▶ Directions for this task
In the data below, how many lines include the word "atom"? Give only the number.

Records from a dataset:
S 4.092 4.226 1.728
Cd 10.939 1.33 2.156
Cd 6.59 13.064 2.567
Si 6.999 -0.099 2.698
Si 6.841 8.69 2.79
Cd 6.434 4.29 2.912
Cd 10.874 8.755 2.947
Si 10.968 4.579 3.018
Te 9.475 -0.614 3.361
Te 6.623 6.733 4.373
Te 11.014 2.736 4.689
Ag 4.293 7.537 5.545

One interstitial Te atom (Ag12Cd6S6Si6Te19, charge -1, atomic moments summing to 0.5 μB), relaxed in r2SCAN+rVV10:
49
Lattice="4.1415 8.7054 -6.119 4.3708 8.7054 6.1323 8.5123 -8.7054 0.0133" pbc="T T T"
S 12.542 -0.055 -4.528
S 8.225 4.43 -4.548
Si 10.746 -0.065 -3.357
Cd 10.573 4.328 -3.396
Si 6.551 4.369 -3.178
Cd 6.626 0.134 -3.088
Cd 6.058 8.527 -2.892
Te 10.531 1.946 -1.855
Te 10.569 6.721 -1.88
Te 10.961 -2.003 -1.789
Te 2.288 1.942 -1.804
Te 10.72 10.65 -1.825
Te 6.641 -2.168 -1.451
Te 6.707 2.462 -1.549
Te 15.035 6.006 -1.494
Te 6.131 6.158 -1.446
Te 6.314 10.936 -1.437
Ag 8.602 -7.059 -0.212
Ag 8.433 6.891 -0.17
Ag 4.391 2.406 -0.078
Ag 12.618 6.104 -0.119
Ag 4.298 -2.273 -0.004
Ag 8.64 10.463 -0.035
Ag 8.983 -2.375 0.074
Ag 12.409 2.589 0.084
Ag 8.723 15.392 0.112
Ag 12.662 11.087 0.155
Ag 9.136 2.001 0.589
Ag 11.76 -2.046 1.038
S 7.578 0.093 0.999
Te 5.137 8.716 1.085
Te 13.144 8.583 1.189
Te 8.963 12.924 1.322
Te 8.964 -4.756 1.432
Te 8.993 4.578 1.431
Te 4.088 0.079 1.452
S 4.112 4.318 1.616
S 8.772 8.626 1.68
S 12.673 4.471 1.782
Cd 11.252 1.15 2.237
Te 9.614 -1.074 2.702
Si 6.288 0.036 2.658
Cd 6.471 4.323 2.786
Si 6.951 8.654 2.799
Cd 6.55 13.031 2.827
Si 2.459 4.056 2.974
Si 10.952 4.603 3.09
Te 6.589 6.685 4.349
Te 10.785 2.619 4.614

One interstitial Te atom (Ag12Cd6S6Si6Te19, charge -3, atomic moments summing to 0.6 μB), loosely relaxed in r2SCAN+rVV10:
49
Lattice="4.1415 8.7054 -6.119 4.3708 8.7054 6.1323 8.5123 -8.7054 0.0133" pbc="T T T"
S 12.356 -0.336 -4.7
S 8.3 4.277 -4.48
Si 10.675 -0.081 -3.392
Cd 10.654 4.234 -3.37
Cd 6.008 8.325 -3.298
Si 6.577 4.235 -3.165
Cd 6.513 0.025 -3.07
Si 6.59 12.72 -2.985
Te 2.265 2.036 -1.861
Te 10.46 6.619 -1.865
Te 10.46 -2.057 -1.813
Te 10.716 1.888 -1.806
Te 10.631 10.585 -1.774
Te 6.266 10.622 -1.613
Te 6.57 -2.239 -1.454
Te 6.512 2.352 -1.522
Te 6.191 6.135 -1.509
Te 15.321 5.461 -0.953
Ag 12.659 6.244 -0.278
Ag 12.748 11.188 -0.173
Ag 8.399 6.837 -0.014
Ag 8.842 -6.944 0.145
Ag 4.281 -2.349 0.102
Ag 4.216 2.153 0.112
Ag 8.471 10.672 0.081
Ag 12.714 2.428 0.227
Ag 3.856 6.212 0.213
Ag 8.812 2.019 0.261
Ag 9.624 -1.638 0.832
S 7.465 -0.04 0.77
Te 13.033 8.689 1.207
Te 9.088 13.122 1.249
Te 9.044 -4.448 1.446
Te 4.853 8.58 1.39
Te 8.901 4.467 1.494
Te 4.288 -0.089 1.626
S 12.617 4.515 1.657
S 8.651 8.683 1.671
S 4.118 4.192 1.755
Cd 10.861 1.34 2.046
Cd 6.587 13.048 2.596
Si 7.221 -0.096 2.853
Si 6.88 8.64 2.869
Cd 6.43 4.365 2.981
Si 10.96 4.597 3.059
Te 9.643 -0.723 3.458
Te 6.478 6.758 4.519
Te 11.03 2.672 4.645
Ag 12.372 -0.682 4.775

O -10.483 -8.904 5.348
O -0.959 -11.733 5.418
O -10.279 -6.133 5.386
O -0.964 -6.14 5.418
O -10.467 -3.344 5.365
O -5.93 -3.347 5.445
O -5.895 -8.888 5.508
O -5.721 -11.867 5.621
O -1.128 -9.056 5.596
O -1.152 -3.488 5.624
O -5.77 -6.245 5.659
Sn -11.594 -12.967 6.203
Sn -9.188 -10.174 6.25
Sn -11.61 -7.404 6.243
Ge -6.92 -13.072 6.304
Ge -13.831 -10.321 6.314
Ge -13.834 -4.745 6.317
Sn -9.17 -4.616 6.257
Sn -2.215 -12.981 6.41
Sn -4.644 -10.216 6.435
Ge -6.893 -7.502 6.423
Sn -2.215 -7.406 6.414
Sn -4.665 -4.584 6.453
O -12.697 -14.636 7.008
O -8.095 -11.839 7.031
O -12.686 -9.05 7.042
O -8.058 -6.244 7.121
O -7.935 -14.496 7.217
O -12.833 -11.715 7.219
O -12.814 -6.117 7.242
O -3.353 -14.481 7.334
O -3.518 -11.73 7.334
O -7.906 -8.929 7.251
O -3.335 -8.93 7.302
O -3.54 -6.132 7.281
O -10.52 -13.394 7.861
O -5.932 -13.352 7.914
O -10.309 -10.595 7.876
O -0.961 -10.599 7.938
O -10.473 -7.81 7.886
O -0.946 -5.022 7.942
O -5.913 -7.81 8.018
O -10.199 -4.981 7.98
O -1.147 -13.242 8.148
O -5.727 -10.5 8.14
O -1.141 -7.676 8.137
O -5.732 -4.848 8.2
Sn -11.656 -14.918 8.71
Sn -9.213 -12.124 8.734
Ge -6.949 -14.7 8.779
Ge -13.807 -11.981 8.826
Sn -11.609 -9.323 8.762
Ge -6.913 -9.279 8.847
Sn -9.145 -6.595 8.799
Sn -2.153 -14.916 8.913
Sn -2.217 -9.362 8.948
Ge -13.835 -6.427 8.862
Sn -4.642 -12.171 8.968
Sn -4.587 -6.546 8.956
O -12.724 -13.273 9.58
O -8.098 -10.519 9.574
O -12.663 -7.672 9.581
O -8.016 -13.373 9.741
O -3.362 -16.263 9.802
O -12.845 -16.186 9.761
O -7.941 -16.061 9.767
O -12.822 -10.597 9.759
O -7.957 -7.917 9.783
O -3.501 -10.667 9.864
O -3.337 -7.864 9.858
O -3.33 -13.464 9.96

▶ Task answer
2